» **What you need to do**
Once you reach the line containing "gas-phase dissociative ionization e⁻ + SiF3(Me-amd)" in the data below, restate each line word for word up to and including the one containing "zinc oxide, aluminum".

» **Records for the exercise**
☆ ☆ ☆
DFT results

vanadium on W's site in free-standing monolayer WS2 (2H) under 2% biaxial compression by r²SCAN+rVV10 + spin-orbit coupling (remark: a carrier spreads over the cell; such values missed their lab check) -> acceptor ionization energy (0/-1) 0.47 eV, (0/-1) CTL below the CBM 1.29 eV, ε(0/-1) vs. vacuum -5.18 eV
gas-phase dissociative ionization e⁻ + SiF3(Me-amd) → SiF2(Me-amd) + F⁺ + 2 e⁻, Me-amd: N,N'-dimethylacetamidinato by PBE0-D3(BJ)//ωB97X-D3(BJ) (remark: not checked against measurements) -> thermodynamic energy threshold E_thr at 0 K 24.09 eV
surface reaction CHCCHCHC(a) → CCHCHC(a) + CH(a) over Al-terminated TiAl(110) (γ phase) by harmonic transition-state theory on RPBE//rev-vdW-DF2 -> log10 kf(200 °C) in s⁻¹ 8.7, log10 kf(300 °C) in s⁻¹ 9.6, log10 kf(400 °C) in s⁻¹ 10.2, log10 of the reverse rate constant in s⁻¹ at 300 °C, per site at unit coverages 4.7
zinc oxide, aluminum atom occupying a zinc lattice site, charge state +1, free-carrier scattering neglected, defect concentration 1 × 10²⁰ cm⁻³, T = 300 K, RTA by PBEsol (partly with r²SCAN force constants) + T-matrix and Boltzmann transport (remark: the same calculation in r2SCAN missed its lab check on dopants that give free carriers; the defect's scattering is probably a little low) -> vibrational frequency below which modes carry 50% of the phonon heat flux 1.9 THz, Λph at 50% cumulative κph 140 nm
gaseous Ti(SiMe3)Cl3 by PBE0-D3(BJ) -> μ 1.92 D, E(HOMO) -7.07 eV, calculated HOMO/LUMO gap, ΔEH-L 4.30 eV, ZPE 303.1 kJ/mol, standard entropy S° at 298 K 492 J/(mol K), harmonic ν̃ of the most intense IR band 853 1/cm
Al/Rh-terminated RhAl(110) with one Rh atom 0.2 Å below the surface replaced by N, N displaced from the lattice site after relaxation by RPBE on rescaled rev-vdW-DF2 geometries (remark: the same calculation in rev-vdW-DF2 missed its lab check on pure metals; metastable, as the impurity lies lower away from the site) -> substitution energy of N for Rh (N referenced to gas-phase NH₃ minus 3/2 H₂, Rh to solid Rh) 3.41 eV, energy of segregation from the corresponding site 4.3 Å deep to this site (negative if favorable) -1.04 eV
thermal ALD of IrAl on Al/Ir-terminated IrAl(110) from Ir(Me-amd)(CO)2, then AlH(CH3)2, doses: 10 Pa for 2 s then 100 Pa for 10 s, with 5 s purges, Me-amd: N,N'-dimethylacetamidinate by a mean-field microkinetic model on rev-vdW-DF2 (worse than guessing on published processes) (remark: this model missed its lab check; growth from the precursor alone may be false; the precursor already loosens a ligand as it lands; the model has no sink for the precursor's carbon, so any that stays limits growth; by-products leave only because the model's crowding weakens their binding; unlimited, CVD-like growth from an endless supply of gas, off the film's composition, with solid C favoured) -> net number of Al atoms deposited per unit area per cycle at 200 °C 0.00 atoms/nm², net number of Ir atoms deposited per unit area per cycle at 200 °C 15 atoms/nm², net number of Al atoms deposited per unit area per cycle at 300 °C 2.6 atoms/nm², net number of Ir atoms deposited per unit area per cycle at 300 °C 930 atoms/nm², net number of Al atoms deposited per unit area per cycle at 400 °C 160 atoms/nm², net number of Ir atoms deposited per unit area per cycle at 400 °C 2900 atoms/nm²
N/1H-WS₂ (one N atom, pristine free-standing monolayer) by RPBE-D3(0) on r²SCAN+rVV10 geometries (remark: r2SCAN+rVV10 missed the one such barrier measured; bonds of the sheet break open; partly strain, at r2SCAN+rVV10's lattice constant) -> E(TS) − E(sheet) − E(free atom) for passage through the sheet 0.46 eV, energy relative to ½ N2 (at the transition state for passing through) 5.49 eV
amorphous In-Ga-Zn oxide (In:Ga:Zn = 2:1:1), O atom (bonded to 3 In at 2.06 to 2.15 Å), defect-free, quenched sample 4 by LAK on r²SCAN geometries (remark: such values missed their lab check; a learned potential made the glass) -> NQCC C_Q for ¹⁷O 5.05 MHz
single H2O inserted into amorphous In-Ga-Zn oxide (4:1:1 cation ratio) as an intact molecule or an OH pair, at a site beside a void where it rests at charge 0 as two hydroxyls, with O bonded to In at 2.25 Å, In at 2.28 Å, In at 2.46 Å, and O bonded to In at 2.30 Å, In at 2.36 Å, In at 2.43 Å, In at 2.55 Å, Fermi level at the conduction band minimum, against water vapour by HSE06 (remark: a learned potential made the glass; not checked against measurements, and a related check on crystals missed; without dispersion; one site in one model) -> E_form, charge state 0 -1.33 eV
4H-silicon carbide (P6₃mc), defect pair of a silicon vacancy and a nitrogen atom occupying a carbon lattice site, 4H polytype, charge -2, spin 1/2, on the hexagonal site of C and the quasi-cubic site of Si, about C1 symmetry, nucleus: C with 3 Si at 1.78 Å, 3.38 Å from the atom with the most spin by HSE06 -> principal ¹³C hyperfine coupling constant of smallest magnitude 9.91 MHz, middle principal component of the carbon-13 HFC tensor (ordered by magnitude) 10.0 MHz, largest-magnitude principal value of the ¹³C hyperfine tensor 26.9 MHz, core polarisation term of the ¹³C isotropic HFCC -6.05 MHz
gas-phase dissociative ionization e⁻ + SiF3(OtBu) → SiF3 + OtBu⁺ (rearranged) + 2 e⁻ by B2GP-PLYP-D3(BJ)//ωB97X-D3(BJ) (remark: not checked against measurements) -> thermodynamic energy threshold E_thr at 0 K 11.33 eV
☆ ☆ ☆
» **Your solution**
gas-phase dissociative ionization e⁻ + SiF3(Me-amd) → SiF2(Me-amd) + F⁺ + 2 e⁻, Me-amd: N,N'-dimethylacetamidinato by PBE0-D3(BJ)//ωB97X-D3(BJ) (remark: not checked against measurements) -> thermodynamic energy threshold E_thr at 0 K 24.09 eV
surface reaction CHCCHCHC(a) → CCHCHC(a) + CH(a) over Al-terminated TiAl(110) (γ phase) by harmonic transition-state theory on RPBE//rev-vdW-DF2 -> log10 kf(200 °C) in s⁻¹ 8.7, log10 kf(300 °C) in s⁻¹ 9.6, log10 kf(400 °C) in s⁻¹ 10.2, log10 of the reverse rate constant in s⁻¹ at 300 °C, per site at unit coverages 4.7
zinc oxide, aluminum atom occupying a zinc lattice site, charge state +1, free-carrier scattering neglected, defect concentration 1 × 10²⁰ cm⁻³, T = 300 K, RTA by PBEsol (partly with r²SCAN force constants) + T-matrix and Boltzmann transport (remark: the same calculation in r2SCAN missed its lab check on dopants that give free carriers; the defect's scattering is probably a little low) -> vibrational frequency below which modes carry 50% of the phonon heat flux 1.9 THz, Λph at 50% cumulative κph 140 nm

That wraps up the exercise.